Using the records below, output the stretch that opens with the line containing "shell 2.198 Å" and closes with the line containing "atoms 1.961 Å", exactly and including both lines, with nothing more.

Listed records Block Start

* K3TaNb2O9 in Cmmm, +1% uniaxial strain along [010], other dimensions held: GGA-PBEsol mean nearest-neighbour (NN) spacing 2.163 Å, minimum first-shell coordination distance d_min of Nb 1.994 Å, largest Nb–ligand distance in the first coordination shell 2.004 Å
* FeRuBi₂O₆ in R3, +1.6% uniaxial strain along [0001], other dimensions held: r²SCAN mean nearest-neighbour (NN) spacing 2.079 Å, minimum first-shell coordination distance d_min of Fe 1.976 Å, largest Fe–ligand distance in the first coordination shell 2.142 Å
* Ti₃C₂Ge in P6₃/mmc, +1.5% biaxial strain in the (0001) plane, other dimensions held: GGA-PBEsol mean nearest-neighbour (NN) spacing 2.219 Å, minimum first-shell coordination distance d_min of C 2.090 Å, largest C–ligand distance in the first coordination shell 2.198 Å
* Ge3NbO8 in P-4m2, on the lattice of Hf3NbO8: GGA-PBEsol mean nearest-neighbour (NN) spacing 1.944 Å, mean distance between the germanium site and the 4 closest atoms 1.961 Å
* TiHfN in Cmmm, +2.4% uniaxial strain along [010], other dimensions held: GGA-PBEsol mean nearest-neighbour (NN) spacing 2.134 Å, minimum first-shell coordination distance d_min of Ti 2.082 Å, largest Ti–ligand distance in the first coordination shell 2.100 Å
* MoW₂S₃Se₃ in Cm, +1.5% biaxial strain in the (001) plane, other dimensions held: PBE+D3(BJ) mean nearest-neighbour (NN) spacing 2.457 Å, minimum first-shell coordination distance d_min of S 2.413 Å, largest S–ligand distance in the first coordination shell 2.429 Å
* CrNbO4 in Cmmm, on the lattice of VNbO4: GGA-PBE mean nearest-neighbour (NN) spacing 1.996 Å, mean distance between the chromium site and the 6 closest atoms 2.002 Å
* Ti₂ZrHfO₈ in Pm, +1.5% shear strain between [001] and [010]: GGA-PBEsol mean nearest-neighbour (NN) spacing 1.884 Å, minimum first-shell coordination distance d_min of Ti 1.791 Å, largest Ti–ligand distance in the first coordination shell 1.998 Å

Listed records Block End

Solution to this task
* Ti₃C₂Ge in P6₃/mmc, +1.5% biaxial strain in the (0001) plane, other dimensions held: GGA-PBEsol mean nearest-neighbour (NN) spacing 2.219 Å, minimum first-shell coordination distance d_min of C 2.090 Å, largest C–ligand distance in the first coordination shell 2.198 Å
* Ge3NbO8 in P-4m2, on the lattice of Hf3NbO8: GGA-PBEsol mean nearest-neighbour (NN) spacing 1.944 Å, mean distance between the germanium site and the 4 closest atoms 1.961 Å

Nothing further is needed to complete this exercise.